WHAT IS BEING ASKED - Of all the lines in the entries below, give again exactly those starting at the line containing "of 1.08 eV." and ending at the line containing "of 2.55 eV.", both ends included, and no others.

DATA PROVIDED -
# Estimates from a network trained on simulations for known or invented materials (not calculations)

At the ML-r²SCAN+rVV10 with HSE06 band edges level, Rh(111)/Sr$_2$TiO$_4$(001) shows a barrier height Φ$_{Bn}$ of 1.08 eV.
According to ML-r²SCAN+rVV10 with HSE06 band edges, TiN(001)/Ca-terminated CaSnO$_3$(010) has a barrier height Φ$_{Bn}$ of -0.17 eV.
According to ML-r²SCAN+rVV10 with HSE06 band edges, Sr(111)/LiTaO$_3$(11−20) has a barrier height Φ$_{Bn}$ of 0.53 eV.
At the ML-r²SCAN+rVV10 with HSE06 band edges level, Zn(0001)/LaScO$_3$(010) shows a barrier height Φ$_{Bn}$ of 2.55 eV.
According to ML-r²SCAN+rVV10 with HSE06 band edges, Sn(100) on LaPO4(001) (monazite structure) has a barrier height Φ$_{Bn}$ of 3.18 eV.
At the ML-r²SCAN+rVV10 with HSE06 band edges level, Pb(001)/YTaO$_4$(−111) shows a barrier height Φ$_{Bn}$ of 1.49 eV.
According to ML-r²SCAN+rVV10 with HSE06 band edges, Cr(110)/LaScO$_3$(100) has a barrier height Φ$_{Bn}$ of 1.45 eV.
According to ML-r²SCAN+rVV10 with HSE06 band edges, Cr(110) on NaTaO3(120) (orthorhombic perovskite structure) has a barrier height Φ$_{Bn}$ of 0.00 eV.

RESULT -
At the ML-r²SCAN+rVV10 with HSE06 band edges level, Rh(111)/Sr$_2$TiO$_4$(001) shows a barrier height Φ$_{Bn}$ of 1.08 eV.
According to ML-r²SCAN+rVV10 with HSE06 band edges, TiN(001)/Ca-terminated CaSnO$_3$(010) has a barrier height Φ$_{Bn}$ of -0.17 eV.
According to ML-r²SCAN+rVV10 with HSE06 band edges, Sr(111)/LiTaO$_3$(11−20) has a barrier height Φ$_{Bn}$ of 0.53 eV.
At the ML-r²SCAN+rVV10 with HSE06 band edges level, Zn(0001)/LaScO$_3$(010) shows a barrier height Φ$_{Bn}$ of 2.55 eV.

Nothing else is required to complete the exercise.